__Task directions__: Going down the data below, set down exactly the line with "fragments) 3.56 eV |" and each line after it through the line with "VDE 0.90 eV |"; no other lines.

__Collected data__:
----------------
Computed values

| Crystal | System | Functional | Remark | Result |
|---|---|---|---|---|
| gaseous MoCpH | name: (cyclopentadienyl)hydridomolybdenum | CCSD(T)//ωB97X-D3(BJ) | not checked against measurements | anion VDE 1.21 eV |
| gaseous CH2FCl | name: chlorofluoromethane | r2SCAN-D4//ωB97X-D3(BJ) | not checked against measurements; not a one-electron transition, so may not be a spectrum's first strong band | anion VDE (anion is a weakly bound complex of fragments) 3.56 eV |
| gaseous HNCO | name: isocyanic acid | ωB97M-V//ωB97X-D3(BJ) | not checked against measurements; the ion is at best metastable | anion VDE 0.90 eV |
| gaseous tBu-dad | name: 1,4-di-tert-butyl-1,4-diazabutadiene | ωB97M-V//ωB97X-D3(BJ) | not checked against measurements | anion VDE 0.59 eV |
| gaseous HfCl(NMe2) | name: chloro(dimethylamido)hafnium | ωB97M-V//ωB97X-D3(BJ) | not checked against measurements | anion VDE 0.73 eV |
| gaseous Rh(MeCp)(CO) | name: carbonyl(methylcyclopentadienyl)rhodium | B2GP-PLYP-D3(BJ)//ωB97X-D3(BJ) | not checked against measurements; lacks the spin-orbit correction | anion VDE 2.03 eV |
----------------
__Solution to this task__:
| gaseous CH2FCl | name: chlorofluoromethane | r2SCAN-D4//ωB97X-D3(BJ) | not checked against measurements; not a one-electron transition, so may not be a spectrum's first strong band | anion VDE (anion is a weakly bound complex of fragments) 3.56 eV |
| gaseous HNCO | name: isocyanic acid | ωB97M-V//ωB97X-D3(BJ) | not checked against measurements; the ion is at best metastable | anion VDE 0.90 eV |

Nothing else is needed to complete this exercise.